**Task instructions**
From the listing below, copy each line that contains the word "film".

Data supplied below:

rev-vdW-DF2 predicts that a 2D slab of orthorhombic ordered GeS0.25Se0.75 (Cmc21) (2 ML) (remark: doubtful) has a conduction-band effective mass of 2.11 m_e.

Simulation summary

## am-InGaZnO4, O atom (bonded to 2 In and 2 Zn; 2.62 Å from the defect) at an O vacancy (charge +2; the missing O was bonded to 1 In, 2 Ga and 1 Zn; nearest metals Ga at 2.2 Å, Ga at 2.2 Å, In at 2.3 Å, Zn at 2.7 Å and In at 3.3 Å)
DFT (r2SCAN) results
remark: not checked against measurements; a learned potential made the glass; without the cell's charged background, about 0.2 eV higher per unit of positive charge; with the core hole its sign may differ
initial-state oxygen 1s core-electron binding energy minus its mean value in the film without defects: 0.60 eV
initial-state ΔBE(O 1s) vs. the same atom without the defect: 0.10 eV

## amorphous In-Ga oxide (In:Ga = 1:2), O atom (bonded to 1 In and 3 Ga; 2.34 Å from the defect) at an O vacancy holding one H (charge +1; as H on metal; the missing O was bonded to 1 In and 3 Ga; nearest metals Ga at 2.1 Å, Ga at 2.1 Å, In at 2.2 Å, Ga at 2.4 Å and Ga at 3.2 Å)
DFT (r2SCAN) results
remark: not checked against measurements; a learned potential made the glass; without the cell's charged background, about 0.2 eV higher per unit of positive charge; with the core hole its sign may differ
initial-state oxygen 1s core-electron binding energy minus its mean value in the film without defects: 0.45 eV
initial-state ΔBE(O 1s) vs. the same atom without the defect: 0.53 eV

End of Data supplied.

**Finished task**
initial-state oxygen 1s core-electron binding energy minus its mean value in the film without defects: 0.60 eV
initial-state oxygen 1s core-electron binding energy minus its mean value in the film without defects: 0.45 eV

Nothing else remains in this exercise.